- **YOUR GOAL**: Each line below that carries the string "volume" must appear in the answer.

*** DATA IN THIS EXERCISE ***

Na2BiCu4O8 (I4/mmm) / r2SCAN / density: 5.14 g/cm³ / energy above competing phases: 119 meV/atom / cohesive energy: 3.78 eV/atom / states at Fermi level: 0.10 per eV per atom
tetragonal Ni6 Ru1 Zn1 (I4₁/amd) / r2SCAN / energy of formation: -0.02 eV/atom
orthorhombic Al1 Ga1 Te2 (Cmc2₁), V(Al)[0], aluminum-rich environment / r2SCAN+rVV10 / defect formation energy: 1.68 eV
orthorhombic Ir1 Mn1 P1 (Pnma), elements: metals / r2SCAN / energy of the cheapest swap of two unlike atoms: 1.18 eV
orthorhombic Hf1 Mg3 O20 Ta6 (Cmm2) / HSE06 / volume: 11.5 Å³/atom
tetragonal Cu1 Ni1 Zn2 (P4/mmm) / r2SCAN / volume: 12.0 Å³/atom
rhombohedral Mo2 O11 Sb2 (R32) / r2SCAN+rVV10 / net moment: 0.00 μB/atom
rhombohedral Au2 Hf3 N2 (R-3m) / r2SCAN / volume: 15.1 Å³/atom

Calculated properties

dissociation step *SiH2CH3 → *CH3 + *SiH2 on the (0001) facet of Ru by rev-vdW-DF2 (remark: this method missed its lab check; a bond is so stretched that an adsorbate may be little more than its pieces; the barrier may be far too high, as the path may not begin at the reactant's lowest pose) => activation barrier from the adsorbed reactant 1.07 eV
surface reaction CH3CCH_ads → CH3CC_ads + H_ads on single-crystal Mo(110) by rev-vdW-DF2 (remark: this method missed its lab check) => activation barrier from the adsorbed reactant 1.07 eV, energy of the transition state relative to the gas-phase reactant -2.96 eV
amorphous Ga-Zn oxide (Ga:Zn = 1:1), O atom (bonded to 2 Ga and 1 Zn; 2.53 Å from the defect) at an O vacancy holding two H (charge 0; as two H on metals; the missing O was bonded to 2 Ga and 2 Zn; nearest metals Ga at 1.9 Å, Zn at 2.3 Å, Zn at 2.7 Å, Zn at 3.0 Å and Ga at 3.0 Å) by HSE06 on r2SCAN geometries (remark: such values missed their lab check; a learned potential made the glass) -> ¹⁷O NMR quadrupolar coupling parameter C_Q 4.78 MHz
AlHCl2* → AlCl2* + H* step on the Al-terminated γ-TiAl(110) slab by harmonic transition-state theory on rev-vdW-DF2 (remark: this method missed its lab check on barriers) -> lg(k_fwd/s⁻¹) at 200 °C 12.5, lg(k_fwd/s⁻¹) at 300 °C 12.6, lg(k_fwd/s⁻¹) at 400 °C 12.7, log10(k_rev/s⁻¹) at 300 °C, per site at unit coverages 8.1, common logarithm of the reaction probability per molecule striking the surface from the gas at 300 °C 0.0
isolated Al⁰–Te⁰ atom pair, lowest state identified, atoms colliding head-on, vs. initial relative kinetic energy by scalar-relativistic MP2 (remark: not checked against measurements) -> closest-approach distance at 1 eV 1.823 angstrom, closest-approach distance at 3 eV 1.745 angstrom, closest-approach distance at 10 eV 1.576 angstrom, closest-approach distance at 30 eV 1.334 angstrom, closest-approach distance at 100 eV 1.030 angstrom, closest-approach distance at 300 eV 0.790 angstrom
CF2 adsorbed on bare RuAl(110), coverage 1.00 per nm², intact by r2SCAN+rVV10 (remark: at best metastable, as a reacted form is lower in r2SCAN+rVV10) -> slab deformation energy 0.18 eV, E(adsorbate in adsorbed geometry) − E(relaxed free adsorbate) 0.26 eV, interaction energy between the deformed adsorbate and the deformed surface -3.55 eV, non-local dispersion part of the adsorption energy -0.20 eV, change in zero-point energy upon adsorption 0.04 eV, highest-frequency harmonic mode of the adsorbate 943 cm^-1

S1 Te1 W1 [R3m]
functional: PBEsol on HSE06 bands + spin-orbit coupling
electron mobility at 300 K (mean over directions): 327.6 cm²/(V s)
electron mobility at 300 K (in the basal plane): 351.6 cm²/(V s)
electron mobility at 300 K (along c): 279.7 cm²/(V s)
electron mobility at 300 K (in the strained plane, on average): 351.6 cm²/(V s)
electron mobility at 300 K (normal to the strained plane): 279.7 cm²/(V s)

*** End of DATA IN THIS EXERCISE ***

- **WORKED SOLUTION**:
orthorhombic Hf1 Mg3 O20 Ta6 (Cmm2) / HSE06 / volume: 11.5 Å³/atom
tetragonal Cu1 Ni1 Zn2 (P4/mmm) / r2SCAN / volume: 12.0 Å³/atom
rhombohedral Au2 Hf3 N2 (R-3m) / r2SCAN / volume: 15.1 Å³/atom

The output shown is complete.